Task directions:
With both ends included, repeat exactly the lines of the entries below from the one containing "14. Pmmn CuTe(001)" down to the one containing "22. Pm-3m Ti3InN(111)", and no others.

··· Dataset excerpts

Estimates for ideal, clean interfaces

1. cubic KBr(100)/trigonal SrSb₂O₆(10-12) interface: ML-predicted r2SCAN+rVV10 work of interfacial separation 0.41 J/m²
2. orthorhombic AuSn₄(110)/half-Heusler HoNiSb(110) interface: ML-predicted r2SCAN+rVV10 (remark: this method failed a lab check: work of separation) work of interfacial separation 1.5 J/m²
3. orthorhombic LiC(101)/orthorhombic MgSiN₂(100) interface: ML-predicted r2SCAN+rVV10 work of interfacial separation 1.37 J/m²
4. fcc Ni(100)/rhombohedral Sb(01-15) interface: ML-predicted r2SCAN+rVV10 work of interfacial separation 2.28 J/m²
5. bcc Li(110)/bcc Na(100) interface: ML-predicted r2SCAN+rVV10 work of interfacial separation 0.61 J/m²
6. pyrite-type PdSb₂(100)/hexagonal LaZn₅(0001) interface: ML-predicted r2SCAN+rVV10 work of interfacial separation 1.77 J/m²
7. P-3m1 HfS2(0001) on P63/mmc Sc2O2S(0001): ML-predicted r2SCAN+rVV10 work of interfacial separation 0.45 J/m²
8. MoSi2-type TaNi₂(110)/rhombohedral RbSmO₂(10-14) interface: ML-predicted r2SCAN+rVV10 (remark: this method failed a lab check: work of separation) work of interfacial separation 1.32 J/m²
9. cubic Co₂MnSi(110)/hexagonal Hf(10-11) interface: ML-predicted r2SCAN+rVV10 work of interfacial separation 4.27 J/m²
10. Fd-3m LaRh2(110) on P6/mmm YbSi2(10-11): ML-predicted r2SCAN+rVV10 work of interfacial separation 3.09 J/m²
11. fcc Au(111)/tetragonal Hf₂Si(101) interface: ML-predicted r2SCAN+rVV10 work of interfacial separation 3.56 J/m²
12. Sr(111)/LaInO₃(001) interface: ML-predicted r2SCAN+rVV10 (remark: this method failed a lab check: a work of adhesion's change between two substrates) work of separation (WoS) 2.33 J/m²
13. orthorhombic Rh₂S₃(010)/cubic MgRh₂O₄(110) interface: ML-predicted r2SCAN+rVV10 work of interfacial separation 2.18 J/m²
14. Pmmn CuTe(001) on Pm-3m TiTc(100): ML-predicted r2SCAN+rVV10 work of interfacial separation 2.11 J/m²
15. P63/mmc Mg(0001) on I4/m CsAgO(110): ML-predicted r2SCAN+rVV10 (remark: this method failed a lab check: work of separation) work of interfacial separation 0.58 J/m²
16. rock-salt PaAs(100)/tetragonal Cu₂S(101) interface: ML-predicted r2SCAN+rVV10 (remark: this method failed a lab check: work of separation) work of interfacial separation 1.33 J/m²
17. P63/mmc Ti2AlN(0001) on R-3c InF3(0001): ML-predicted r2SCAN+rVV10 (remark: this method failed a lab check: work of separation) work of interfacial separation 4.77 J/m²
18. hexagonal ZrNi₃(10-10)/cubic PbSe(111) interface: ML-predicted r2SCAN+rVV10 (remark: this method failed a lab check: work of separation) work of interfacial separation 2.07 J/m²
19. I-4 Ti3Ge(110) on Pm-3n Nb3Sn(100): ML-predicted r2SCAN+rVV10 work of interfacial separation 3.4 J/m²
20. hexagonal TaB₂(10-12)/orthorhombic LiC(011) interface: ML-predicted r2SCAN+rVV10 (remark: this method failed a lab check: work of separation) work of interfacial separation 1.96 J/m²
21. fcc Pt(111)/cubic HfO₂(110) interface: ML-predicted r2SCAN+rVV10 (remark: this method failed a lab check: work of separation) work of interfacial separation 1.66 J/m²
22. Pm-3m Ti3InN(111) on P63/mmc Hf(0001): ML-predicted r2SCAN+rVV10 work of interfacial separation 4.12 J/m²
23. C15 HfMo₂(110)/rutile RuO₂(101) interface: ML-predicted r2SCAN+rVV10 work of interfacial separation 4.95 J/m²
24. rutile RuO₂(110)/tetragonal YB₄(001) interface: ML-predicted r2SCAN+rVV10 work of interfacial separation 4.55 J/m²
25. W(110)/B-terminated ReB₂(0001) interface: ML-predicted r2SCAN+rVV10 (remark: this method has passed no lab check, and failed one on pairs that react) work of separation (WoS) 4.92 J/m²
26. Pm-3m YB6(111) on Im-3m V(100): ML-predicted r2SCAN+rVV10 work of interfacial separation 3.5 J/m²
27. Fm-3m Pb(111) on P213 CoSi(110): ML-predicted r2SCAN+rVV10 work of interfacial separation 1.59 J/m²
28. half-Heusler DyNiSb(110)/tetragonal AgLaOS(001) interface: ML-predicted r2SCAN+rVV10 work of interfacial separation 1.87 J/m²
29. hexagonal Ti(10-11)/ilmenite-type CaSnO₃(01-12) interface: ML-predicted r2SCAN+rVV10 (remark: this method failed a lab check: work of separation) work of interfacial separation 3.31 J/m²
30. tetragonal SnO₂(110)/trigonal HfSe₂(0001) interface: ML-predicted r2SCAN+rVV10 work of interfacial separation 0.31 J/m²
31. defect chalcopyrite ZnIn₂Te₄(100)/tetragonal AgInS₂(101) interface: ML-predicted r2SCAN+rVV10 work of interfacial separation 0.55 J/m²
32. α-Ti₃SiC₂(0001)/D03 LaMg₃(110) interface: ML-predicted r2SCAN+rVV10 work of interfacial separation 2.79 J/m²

······

Expected answer:
14. Pmmn CuTe(001) on Pm-3m TiTc(100): ML-predicted r2SCAN+rVV10 work of interfacial separation 2.11 J/m²
15. P63/mmc Mg(0001) on I4/m CsAgO(110): ML-predicted r2SCAN+rVV10 (remark: this method failed a lab check: work of separation) work of interfacial separation 0.58 J/m²
16. rock-salt PaAs(100)/tetragonal Cu₂S(101) interface: ML-predicted r2SCAN+rVV10 (remark: this method failed a lab check: work of separation) work of interfacial separation 1.33 J/m²
17. P63/mmc Ti2AlN(0001) on R-3c InF3(0001): ML-predicted r2SCAN+rVV10 (remark: this method failed a lab check: work of separation) work of interfacial separation 4.77 J/m²
18. hexagonal ZrNi₃(10-10)/cubic PbSe(111) interface: ML-predicted r2SCAN+rVV10 (remark: this method failed a lab check: work of separation) work of interfacial separation 2.07 J/m²
19. I-4 Ti3Ge(110) on Pm-3n Nb3Sn(100): ML-predicted r2SCAN+rVV10 work of interfacial separation 3.4 J/m²
20. hexagonal TaB₂(10-12)/orthorhombic LiC(011) interface: ML-predicted r2SCAN+rVV10 (remark: this method failed a lab check: work of separation) work of interfacial separation 1.96 J/m²
21. fcc Pt(111)/cubic HfO₂(110) interface: ML-predicted r2SCAN+rVV10 (remark: this method failed a lab check: work of separation) work of interfacial separation 1.66 J/m²
22. Pm-3m Ti3InN(111) on P63/mmc Hf(0001): ML-predicted r2SCAN+rVV10 work of interfacial separation 4.12 J/m²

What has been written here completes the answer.